- WORK TO COMPLETE -
The lines to copy from the listing below are those that contain the string "mBEEF".
----------------------------------------
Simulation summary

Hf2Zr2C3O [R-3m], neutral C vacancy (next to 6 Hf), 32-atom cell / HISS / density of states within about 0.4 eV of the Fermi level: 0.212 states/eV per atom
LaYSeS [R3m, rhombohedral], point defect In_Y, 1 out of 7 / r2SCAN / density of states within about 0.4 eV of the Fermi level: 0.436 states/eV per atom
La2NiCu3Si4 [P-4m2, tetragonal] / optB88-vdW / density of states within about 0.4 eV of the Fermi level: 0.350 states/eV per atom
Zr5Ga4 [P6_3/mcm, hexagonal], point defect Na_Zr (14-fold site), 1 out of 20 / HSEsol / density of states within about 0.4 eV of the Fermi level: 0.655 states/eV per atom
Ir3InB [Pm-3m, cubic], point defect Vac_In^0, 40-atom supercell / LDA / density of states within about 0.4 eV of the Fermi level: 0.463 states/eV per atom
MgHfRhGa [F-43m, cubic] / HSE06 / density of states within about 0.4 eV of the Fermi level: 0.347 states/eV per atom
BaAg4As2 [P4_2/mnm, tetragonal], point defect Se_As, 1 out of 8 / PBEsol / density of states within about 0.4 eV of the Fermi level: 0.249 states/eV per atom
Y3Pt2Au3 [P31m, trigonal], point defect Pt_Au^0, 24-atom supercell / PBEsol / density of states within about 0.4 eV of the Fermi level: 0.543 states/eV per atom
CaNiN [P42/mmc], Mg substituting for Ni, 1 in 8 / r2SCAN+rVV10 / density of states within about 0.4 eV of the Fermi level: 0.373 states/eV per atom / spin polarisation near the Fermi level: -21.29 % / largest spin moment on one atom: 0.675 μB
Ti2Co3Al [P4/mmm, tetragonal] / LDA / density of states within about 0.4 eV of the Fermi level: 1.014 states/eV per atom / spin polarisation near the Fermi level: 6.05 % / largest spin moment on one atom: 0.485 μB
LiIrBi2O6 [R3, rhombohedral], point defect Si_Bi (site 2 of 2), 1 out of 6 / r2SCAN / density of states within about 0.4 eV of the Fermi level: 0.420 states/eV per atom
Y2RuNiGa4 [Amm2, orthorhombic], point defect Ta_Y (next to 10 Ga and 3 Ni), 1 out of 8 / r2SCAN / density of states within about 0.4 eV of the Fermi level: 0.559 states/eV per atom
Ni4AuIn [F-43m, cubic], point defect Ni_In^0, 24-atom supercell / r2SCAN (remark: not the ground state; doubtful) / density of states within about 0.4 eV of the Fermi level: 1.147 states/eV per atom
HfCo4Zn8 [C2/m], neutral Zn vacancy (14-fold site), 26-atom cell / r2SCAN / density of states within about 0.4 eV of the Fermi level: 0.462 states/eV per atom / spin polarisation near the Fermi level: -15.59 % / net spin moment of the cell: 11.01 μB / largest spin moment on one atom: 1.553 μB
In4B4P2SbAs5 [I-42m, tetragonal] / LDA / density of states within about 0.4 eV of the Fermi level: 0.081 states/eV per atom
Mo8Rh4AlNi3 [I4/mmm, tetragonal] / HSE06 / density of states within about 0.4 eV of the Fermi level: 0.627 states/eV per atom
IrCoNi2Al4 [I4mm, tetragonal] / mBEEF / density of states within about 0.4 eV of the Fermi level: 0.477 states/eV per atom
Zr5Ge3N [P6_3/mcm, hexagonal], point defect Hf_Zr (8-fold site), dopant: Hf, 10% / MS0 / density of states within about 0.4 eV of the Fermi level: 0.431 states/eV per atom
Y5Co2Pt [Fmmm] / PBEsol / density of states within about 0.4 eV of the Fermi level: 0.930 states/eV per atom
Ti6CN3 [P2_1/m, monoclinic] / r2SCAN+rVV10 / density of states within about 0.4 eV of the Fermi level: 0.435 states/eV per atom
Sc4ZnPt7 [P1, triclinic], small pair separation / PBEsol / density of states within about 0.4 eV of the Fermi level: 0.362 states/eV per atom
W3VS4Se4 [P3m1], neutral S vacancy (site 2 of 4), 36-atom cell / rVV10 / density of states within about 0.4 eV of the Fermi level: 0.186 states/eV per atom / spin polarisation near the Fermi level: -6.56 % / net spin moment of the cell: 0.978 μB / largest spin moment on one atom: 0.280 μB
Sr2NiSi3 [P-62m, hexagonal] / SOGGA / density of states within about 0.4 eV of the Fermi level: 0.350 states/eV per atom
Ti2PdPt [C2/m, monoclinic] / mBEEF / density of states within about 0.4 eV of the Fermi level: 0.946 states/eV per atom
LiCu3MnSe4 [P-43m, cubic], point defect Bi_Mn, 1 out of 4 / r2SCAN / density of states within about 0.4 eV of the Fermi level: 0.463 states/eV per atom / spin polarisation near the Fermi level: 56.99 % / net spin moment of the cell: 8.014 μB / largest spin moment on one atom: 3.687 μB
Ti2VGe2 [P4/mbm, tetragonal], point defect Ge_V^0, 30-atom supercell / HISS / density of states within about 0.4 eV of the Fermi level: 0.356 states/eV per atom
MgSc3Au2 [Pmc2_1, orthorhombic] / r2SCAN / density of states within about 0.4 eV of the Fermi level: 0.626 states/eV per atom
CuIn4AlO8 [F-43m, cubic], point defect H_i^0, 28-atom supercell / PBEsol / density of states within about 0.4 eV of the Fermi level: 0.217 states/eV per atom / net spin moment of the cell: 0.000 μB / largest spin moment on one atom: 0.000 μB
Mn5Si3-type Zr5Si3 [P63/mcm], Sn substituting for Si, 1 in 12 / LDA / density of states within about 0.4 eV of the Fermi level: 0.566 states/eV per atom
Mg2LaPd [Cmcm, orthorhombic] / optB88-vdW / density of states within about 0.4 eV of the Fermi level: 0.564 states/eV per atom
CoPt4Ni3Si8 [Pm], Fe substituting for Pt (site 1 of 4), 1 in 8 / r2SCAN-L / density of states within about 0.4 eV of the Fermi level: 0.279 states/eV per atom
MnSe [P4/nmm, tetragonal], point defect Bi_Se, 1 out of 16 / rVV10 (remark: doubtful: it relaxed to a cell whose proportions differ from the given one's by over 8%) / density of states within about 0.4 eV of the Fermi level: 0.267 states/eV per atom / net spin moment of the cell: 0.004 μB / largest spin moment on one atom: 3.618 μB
----------------------------------------
- RESULT BELOW -
IrCoNi2Al4 [I4mm, tetragonal] / mBEEF / density of states within about 0.4 eV of the Fermi level: 0.477 states/eV per atom
Ti2PdPt [C2/m, monoclinic] / mBEEF / density of states within about 0.4 eV of the Fermi level: 0.946 states/eV per atom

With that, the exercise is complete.